From the data below, copy exactly the lines that lie between the one holding "As -7.353 4.55 1.389" and the one holding "La -11.823 -2.638 -2.447", including both, and nothing more.

Stored data entries
BEGIN
Relaxed structures from a DFT study of La on In's site in In3AlAs4 (P-43m)

They can include metastable forms and reference structures, such as a clean host or a free molecule. Learned potentials proposed many of the starting structures, and made any amorphous part.

A periodic cell (Al6As24In17La, charge -3, net moment 1 μB), relaxed in HSE06:
48
Lattice="-5.9727 -5.9727 5.9727 -5.9727 5.9727 5.9727 -5.9727 0 -11.9455" pbc="T T T"
In -8.948 -0.023 -8.954
As -10.508 -1.44 -7.387
As -7.34 1.313 -7.393
In -8.934 2.889 -6.017
Al -11.858 -5.913 -5.93
In -9.061 -3.089 -5.889
Al -6.012 -0.097 -5.87
As -10.559 1.475 -4.562
As -13.342 4.548 -4.564
As -7.421 -1.556 -4.497
As -10.703 -4.417 -4.356
As -4.586 1.312 -4.437
In -9.194 -0.233 -3.074
In -2.931 -0.045 -2.977
In -11.924 3.034 -2.946
In -5.973 -2.884 -2.788
La -11.845 -2.271 -2.311
As -7.441 1.367 -1.566
As -16.399 -1.39 -1.433
As -13.395 1.441 -1.436
As -10.464 4.569 -1.412
As -4.503 -1.338 -1.303
In -9.595 -3.623 -0.699
As -9.909 -0.855 -0.604
In -8.926 2.907 -0.059
Al -6.061 0.041 0.066
Al -11.908 0.224 0.151
As -7.521 -1.592 1.219
As -13.348 -1.435 1.345
As -4.517 1.454 1.431
As -7.368 4.52 1.378
As -10.506 1.619 1.606
In -8.858 -0.044 2.84
In -6.004 -2.856 2.909
In -14.946 0.027 2.872
In -11.946 -2.971 2.988
In -5.908 3.056 2.974
As -7.389 1.479 4.444
As -7.304 -4.561 4.486
As -10.423 -1.439 4.473
As -13.27 1.304 4.533
In -8.917 -3.037 5.89
Al -5.995 0.063 5.899
Al -11.842 -0.052 5.95
In -8.928 2.966 5.964
As -7.363 -1.436 7.248
As -10.505 1.45 7.408
In -8.899 -0.018 8.841

A periodic cell (Al6As24In17La, charge -1, net moment 1 μB), relaxed in HSE06:
48
Lattice="-5.9727 -5.9727 5.9727 -5.9727 5.9727 5.9727 -5.9727 0 -11.9455" pbc="T T T"
As -7.511 1.223 -7.269
In -9.055 -3.013 -5.967
In -8.988 2.944 -5.96
Al -6.028 -0.11 -5.881
As -10.614 -4.568 -4.554
As -7.473 -1.527 -4.46
As -10.578 1.439 -4.542
As -4.577 1.379 -4.525
In -2.97 -0.017 -3.006
In -8.904 0.117 -3.02
In -11.961 3.005 -2.959
In -5.978 -2.954 -2.87
La -11.806 -2.788 -2.558
As -7.333 1.503 -1.458
As -4.52 -1.396 -1.392
As -13.434 1.469 -1.434
As -10.518 4.548 -1.416
As -10.217 -0.965 -1.057
In -9.035 -3.159 -0.158
Al -5.999 -0.004 0.007
In -8.969 2.958 -0.021
Al -12.001 0.168 0.087
As -7.456 -1.528 1.327
As -13.388 -1.429 1.402
As -4.523 1.418 1.406
As -7.398 4.529 1.395
As -10.54 1.537 1.52
In -5.998 -2.976 2.934
In -14.977 0.019 2.943
In -8.933 -0.023 2.886
In -5.946 2.997 2.93
In -11.896 -2.929 2.954
In -3.004 -0.064 2.952
As -7.412 1.461 4.444
As -7.367 -4.577 4.496
As -10.436 -1.436 4.506
As -4.591 -1.441 4.513
As -13.311 1.316 4.522
In -8.922 -3.026 5.92
Al -6.021 0.037 5.893
In -8.958 2.953 5.946
Al -5.938 5.926 5.919
Al -11.881 -0.053 5.96
As -7.371 -1.433 7.293
As -10.504 1.418 7.398
As -7.394 4.514 7.363
In -8.909 -0.029 8.893
As -10.468 -1.46 10.461

A periodic cell (Al6As24In17La, charge +1, net moment 1 μB), relaxed in DD-RSH-CAM:
48
Lattice="-5.9727 -5.9727 5.9727 -5.9727 5.9727 5.9727 -5.9727 0 -11.9455" pbc="T T T"
As -7.413 1.348 -7.394
In -8.993 -3.04 -6.012
Al -6.033 -0.058 -5.955
In -8.983 2.931 -6.005
As -10.555 -4.661 -4.652
As -10.558 1.415 -4.551
As -7.44 -1.508 -4.53
As -4.603 1.394 -4.536
In -3.007 -0.022 -3.003
In -8.876 0.094 -3.049
In -11.959 2.994 -2.994
In -5.993 -2.957 -2.903
La -11.65 -2.798 -2.797
As -13.389 1.404 -1.473
As -4.54 -1.418 -1.4
As -7.371 1.477 -1.418
As -10.546 4.535 -1.425
As -10.173 -1.035 -1.016
Al -5.969 0.007 -0.002
In -8.982 2.991 -0.006
In -8.9 -3.081 0.106
Al -12.021 0.13 0.127
As -13.398 -1.464 1.403
As -4.53 1.416 1.409
As -7.42 4.546 1.405
As -7.385 -1.409 1.458
As -10.524 1.501 1.503
In -14.979 -0.044 2.949
In -5.969 2.984 2.919
In -5.966 -3.008 2.991
In -11.925 -2.948 2.98
In -8.964 0.011 2.998
In -2.99 -0.033 2.957
As -7.414 -4.571 4.508
As -10.512 -1.419 4.545
As -4.553 -1.436 4.532
As -13.415 1.392 4.516
As -7.395 1.467 4.496
As -4.53 4.494 4.483
In -8.956 -3.013 5.939
Al -6.007 0.017 5.912
Al -6.002 5.886 5.881
Al -11.967 -0.01 5.961
In -8.965 2.958 5.966
As -7.4 -1.419 7.315
As -10.54 1.422 7.38
As -7.41 4.518 7.375
In -8.972 -0.032 8.895

A periodic cell (Al6As24In17La), relaxed in DD-RSH-CAM:
48
Lattice="-5.9727 -5.9727 5.9727 -5.9727 5.9727 5.9727 -5.9727 0 -11.9455" pbc="T T T"
As -10.531 -1.456 -7.381
As -7.473 1.268 -7.285
In -8.944 -3.021 -5.983
In -8.981 2.95 -5.958
Al -5.995 -0.076 -5.902
As -10.469 -4.675 -4.64
As -7.423 -1.488 -4.48
As -10.535 1.419 -4.524
As -4.547 1.407 -4.54
La -11.958 -2.917 -2.956
In -8.92 0.042 -2.97
In -2.986 -0.016 -2.99
In -11.945 2.994 -2.983
In -5.983 -2.977 -2.9
As -4.532 -1.416 -1.398
As -13.357 1.419 -1.444
As -7.361 1.462 -1.423
As -10.523 4.539 -1.416
As -10.394 -1.265 -1.25
Al -5.96 0.009 0.008
In -8.966 2.974 -0.004
In -8.932 -2.988 0.057
Al -11.93 0.073 0.074
As -13.359 -1.453 1.405
As -4.505 1.417 1.415
As -7.408 4.554 1.397
As -7.379 -1.412 1.457
As -10.524 1.494 1.497
In -5.952 3.001 2.903
In -11.926 -2.977 2.967
In -5.982 -2.986 3.002
In -14.92 -0.051 2.974
In -3.001 -0.06 2.988
In -8.953 0.017 2.985
As -7.395 -4.57 4.533
As -10.53 -1.407 4.516
As -7.384 1.495 4.473
As -4.515 4.496 4.484
As -13.408 1.413 4.555
In -8.978 -2.989 5.91
Al -5.982 0.071 5.898
Al -5.948 5.907 5.909
Al -11.955 0.007 5.964
In -8.946 2.975 5.97
As -7.501 -1.282 7.223
As -10.545 1.456 7.39
As -7.389 4.535 7.387
In -8.982 0.036 8.932

A periodic cell (Al6As24In17La, charge +2), relaxed in DD-RSH-CAM:
48
Lattice="-5.9727 -5.9727 5.9727 -5.9727 5.9727 5.9727 -5.9727 0 -11.9455" pbc="T T T"
In -8.939 0.026 -8.975
As -7.336 1.453 -7.466
In -8.974 -2.953 -6.087
Al -6.083 -0.002 -5.958
In -8.962 2.943 -6.035
As -10.387 -4.846 -4.86
As -10.549 1.429 -4.571
As -13.26 -1.501 -4.514
As -7.475 -1.475 -4.513
As -4.63 1.402 -4.519
In -3.031 -0.013 -2.988
In -8.916 0.124 -3.011
In -11.954 3.01 -3.023
La -11.291 -2.962 -2.919
In -6.007 -2.954 -2.926
As -13.396 1.411 -1.49
As -4.562 -1.422 -1.406
As -7.401 1.488 -1.381
As -10.599 4.539 -1.395
As -10.279 -1.044 -1.021
Al -5.98 0.006 -0.001
In -9.004 3.016 0.02
In -8.943 -3.052 0.135
Al -12.078 0.151 0.153
As -13.406 -1.474 1.425
As -4.527 1.414 1.397
As -7.433 4.558 1.434
As -7.404 -1.389 1.469
As -10.521 1.49 1.507
In -5.989 2.945 2.918
In -11.923 -2.954 3.028
In -5.966 -3.021 2.97
In -14.962 -0.092 3.024
In -8.985 0.008 3.032
As -4.527 4.474 4.448
As -7.439 -4.538 4.505
As -4.582 -1.39 4.498
As -13.441 1.433 4.535
As -7.411 1.454 4.528
As -10.517 -1.42 4.591
Al -6.082 5.83 5.8
In -8.922 -2.976 6.001
Al -11.988 -0.006 5.977
Al -6.032 0.001 5.955
In -8.991 2.965 5.964
As -10.526 1.403 7.385
As -7.436 4.525 7.379
In -8.941 -0.066 8.881

A periodic cell (Al6As24In17La, charge -2), relaxed in DD-RSH-CAM:
48
Lattice="-5.9727 -5.9727 5.9727 -5.9727 5.9727 5.9727 -5.9727 0 -11.9455" pbc="T T T"
As -7.388 1.211 -7.324
In -8.968 2.848 -5.996
Al -11.869 -5.924 -5.95
In -9.132 -3.093 -5.903
Al -6.038 -0.157 -5.813
As -10.58 1.42 -4.527
As -7.514 -1.573 -4.447
As -4.588 1.292 -4.447
As -10.743 -4.446 -4.346
In -2.929 -0.049 -2.968
In -8.918 0.088 -2.974
In -11.946 3.025 -2.936
In -5.999 -2.917 -2.795
La -12.017 -2.413 -2.33
As -7.292 1.511 -1.464
As -16.397 -1.411 -1.422
As -13.439 1.464 -1.426
As -10.484 4.578 -1.414
As -4.512 -1.366 -1.324
In -9.632 -3.68 -0.753
As -10.003 -0.903 -0.841
In -8.956 2.943 -0.03
Al -6.03 -0.005 0.09
Al -11.906 0.241 0.076
As -7.58 -1.612 1.15
As -13.33 -1.449 1.285
As -4.506 1.437 1.432
As -7.368 4.52 1.391
As -10.525 1.589 1.585
In -14.934 0.006 2.845
In -8.837 -0.043 2.819
In -11.87 -2.907 2.931
In -6.055 -2.86 2.858
In -2.974 -0.062 2.963
In -5.902 3.047 2.968
As -7.384 1.474 4.437
As -7.301 -4.562 4.475
As -4.567 -1.457 4.513
As -10.395 -1.409 4.476
As -13.282 1.272 4.532
In -8.922 -3.056 5.876
Al -5.993 0.043 5.862
Al -11.852 -0.07 5.956
In -8.944 2.941 5.958
As -7.363 -1.433 7.219
As -10.524 1.433 7.408
As -7.363 4.526 7.352
In -8.905 -0.027 8.843

A periodic cell (Al6As24In17La, charge -4), relaxed in DD-RSH-CAM:
48
Lattice="-5.9727 -5.9727 5.9727 -5.9727 5.9727 5.9727 -5.9727 0 -11.9455" pbc="T T T"
In -8.961 -0.053 -8.951
As -7.352 1.244 -7.364
As -10.485 -1.457 -7.337
In -8.91 2.87 -5.975
Al -11.815 -5.901 -5.896
In -8.974 -3.153 -5.895
Al -5.955 -0.085 -5.85
As -7.367 -1.545 -4.506
As -10.538 1.48 -4.547
As -13.306 4.545 -4.543
As -4.565 1.383 -4.443
As -10.713 -4.365 -4.33
In -9.663 -0.8 -3.449
In -2.938 -0.017 -2.98
In -11.893 3.013 -2.913
In -5.998 2.966 -2.875
In -5.974 -2.867 -2.757
La -12.109 -2.223 -2.192
As -7.5 1.265 -1.6
As -16.361 -1.381 -1.417
As -13.334 1.347 -1.445
As -10.426 4.571 -1.399
As -4.503 -1.297 -1.28
In -9.67 -3.527 -0.752
As -9.824 -0.776 -0.721
In -8.852 2.888 -0.075
Al -6.072 0.108 0.068
Al -11.794 0.182 0.176
As -7.499 -1.574 1.214
As -13.282 -1.448 1.355
As -4.494 1.466 1.441
As -7.353 4.55 1.389
As -10.482 1.659 1.62
In -14.948 0.023 2.839
In -8.853 -0.031 2.826
In -6.019 -2.82 2.952
In -5.882 3.082 2.979
As -7.384 1.5 4.427
As -7.294 -4.564 4.514
As -10.43 -1.385 4.49
As -13.328 1.343 4.544
In -8.912 -3.001 5.896
Al -5.971 0.117 5.894
Al -11.863 0 5.955
In -8.908 2.998 5.959
As -7.333 -1.407 7.228
As -10.522 1.503 7.407
In -8.915 -0.008 8.796

A periodic cell (Al6As24In17La, charge -3, net moment 1 μB), relaxed in DD-RSH-CAM:
48
Lattice="-5.9727 -5.9727 5.9727 -5.9727 5.9727 5.9727 -5.9727 0 -11.9455" pbc="T T T"
In -8.947 -0.024 -8.957
As -10.509 -1.438 -7.383
As -7.328 1.309 -7.399
In -8.931 2.882 -6.022
Al -11.851 -5.905 -5.921
In -9.069 -3.098 -5.885
Al -6.011 -0.096 -5.868
As -10.564 1.471 -4.562
As -13.336 4.551 -4.57
As -7.421 -1.558 -4.503
As -4.588 1.313 -4.437
As -10.726 -4.4 -4.335
In -9.189 -0.231 -3.076
In -2.928 -0.047 -2.978
In -11.924 3.036 -2.943
In -5.973 -2.879 -2.784
La -11.874 -2.257 -2.298
As -7.437 1.361 -1.567
As -16.399 -1.383 -1.425
As -13.396 1.437 -1.435
As -10.463 4.579 -1.411
As -4.505 -1.33 -1.296
In -9.587 -3.62 -0.696
As -9.903 -0.852 -0.601
In -8.927 2.905 -0.063
Al -6.068 0.039 0.069
Al -11.908 0.226 0.148
As -7.526 -1.606 1.204
As -13.348 -1.433 1.335
As -4.521 1.45 1.428
As -7.366 4.519 1.373
As -10.509 1.616 1.606
In -8.854 -0.05 2.833
In -6.006 -2.854 2.909
In -14.948 0.033 2.864
In -11.948 -2.965 2.987
In -5.905 3.059 2.975
As -7.388 1.476 4.442
As -7.296 -4.566 4.488
As -10.422 -1.435 4.475
As -13.266 1.299 4.534
In -8.915 -3.042 5.888
Al -5.995 0.064 5.896
Al -11.839 -0.054 5.953
In -8.928 2.965 5.964
As -7.352 -1.443 7.243
As -10.509 1.448 7.41
In -8.895 -0.025 8.837

A periodic cell (Al6As24In17La, charge -1, net moment 1 μB), relaxed in DD-RSH-CAM:
48
Lattice="-5.9727 -5.9727 5.9727 -5.9727 5.9727 5.9727 -5.9727 0 -11.9455" pbc="T T T"
As -7.463 1.224 -7.322
In -8.985 2.9 -5.991
In -9.091 -3.052 -5.943
Al -6.032 -0.125 -5.894
As -10.594 1.427 -4.556
As -10.688 -4.502 -4.454
As -7.474 -1.545 -4.484
As -4.596 1.362 -4.53
In -8.904 0.104 -3.052
In -2.969 -0.022 -3.015
In -11.964 3.002 -2.952
In -5.982 -2.934 -2.85
La -11.823 -2.638 -2.447
As -7.323 1.5 -1.482
As -16.438 -1.43 -1.448
As -4.517 -1.379 -1.374
As -13.449 1.455 -1.437
As -10.507 4.546 -1.422
As -10.094 -0.87 -0.952
In -9.076 -3.214 -0.219
Al -17.884 -0.008 -0.008
Al -6.014 0 0.014
In -8.963 2.941 -0.031
Al -11.997 0.191 0.087
As -7.473 -1.559 1.293
As -13.379 -1.444 1.357
As -4.545 1.422 1.418
As -7.393 4.523 1.387
As -10.547 1.549 1.533
In -6.004 -2.968 2.927
In -11.886 -2.911 2.949
In -3.007 -0.069 2.941
In -14.985 0.007 2.899
In -8.92 -0.034 2.864
In -5.941 3.023 2.959
As -7.407 1.447 4.441
As -7.359 -4.585 4.497
As -10.424 -1.425 4.511
As -4.585 -1.448 4.517
As -13.303 1.284 4.495
In -8.928 -3.048 5.921
Al -6.026 0.019 5.885
In -8.955 2.942 5.942
Al -11.883 -0.059 5.957
As -7.35 -1.466 7.291
As -10.51 1.41 7.393
As -7.388 4.511 7.358
In -8.91 -0.052 8.868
END
• [RESPONSE]
As -7.353 4.55 1.389
As -10.482 1.659 1.62
In -14.948 0.023 2.839
In -8.853 -0.031 2.826
In -6.019 -2.82 2.952
In -5.882 3.082 2.979
As -7.384 1.5 4.427
As -7.294 -4.564 4.514
As -10.43 -1.385 4.49
As -13.328 1.343 4.544
In -8.912 -3.001 5.896
Al -5.971 0.117 5.894
Al -11.863 0 5.955
In -8.908 2.998 5.959
As -7.333 -1.407 7.228
As -10.522 1.503 7.407
In -8.915 -0.008 8.796

A periodic cell (Al6As24In17La, charge -3, net moment 1 μB), relaxed in DD-RSH-CAM:
48
Lattice="-5.9727 -5.9727 5.9727 -5.9727 5.9727 5.9727 -5.9727 0 -11.9455" pbc="T T T"
In -8.947 -0.024 -8.957
As -10.509 -1.438 -7.383
As -7.328 1.309 -7.399
In -8.931 2.882 -6.022
Al -11.851 -5.905 -5.921
In -9.069 -3.098 -5.885
Al -6.011 -0.096 -5.868
As -10.564 1.471 -4.562
As -13.336 4.551 -4.57
As -7.421 -1.558 -4.503
As -4.588 1.313 -4.437
As -10.726 -4.4 -4.335
In -9.189 -0.231 -3.076
In -2.928 -0.047 -2.978
In -11.924 3.036 -2.943
In -5.973 -2.879 -2.784
La -11.874 -2.257 -2.298
As -7.437 1.361 -1.567
As -16.399 -1.383 -1.425
As -13.396 1.437 -1.435
As -10.463 4.579 -1.411
As -4.505 -1.33 -1.296
In -9.587 -3.62 -0.696
As -9.903 -0.852 -0.601
In -8.927 2.905 -0.063
Al -6.068 0.039 0.069
Al -11.908 0.226 0.148
As -7.526 -1.606 1.204
As -13.348 -1.433 1.335
As -4.521 1.45 1.428
As -7.366 4.519 1.373
As -10.509 1.616 1.606
In -8.854 -0.05 2.833
In -6.006 -2.854 2.909
In -14.948 0.033 2.864
In -11.948 -2.965 2.987
In -5.905 3.059 2.975
As -7.388 1.476 4.442
As -7.296 -4.566 4.488
As -10.422 -1.435 4.475
As -13.266 1.299 4.534
In -8.915 -3.042 5.888
Al -5.995 0.064 5.896
Al -11.839 -0.054 5.953
In -8.928 2.965 5.964
As -7.352 -1.443 7.243
As -10.509 1.448 7.41
In -8.895 -0.025 8.837

A periodic cell (Al6As24In17La, charge -1, net moment 1 μB), relaxed in DD-RSH-CAM:
48
Lattice="-5.9727 -5.9727 5.9727 -5.9727 5.9727 5.9727 -5.9727 0 -11.9455" pbc="T T T"
As -7.463 1.224 -7.322
In -8.985 2.9 -5.991
In -9.091 -3.052 -5.943
Al -6.032 -0.125 -5.894
As -10.594 1.427 -4.556
As -10.688 -4.502 -4.454
As -7.474 -1.545 -4.484
As -4.596 1.362 -4.53
In -8.904 0.104 -3.052
In -2.969 -0.022 -3.015
In -11.964 3.002 -2.952
In -5.982 -2.934 -2.85
La -11.823 -2.638 -2.447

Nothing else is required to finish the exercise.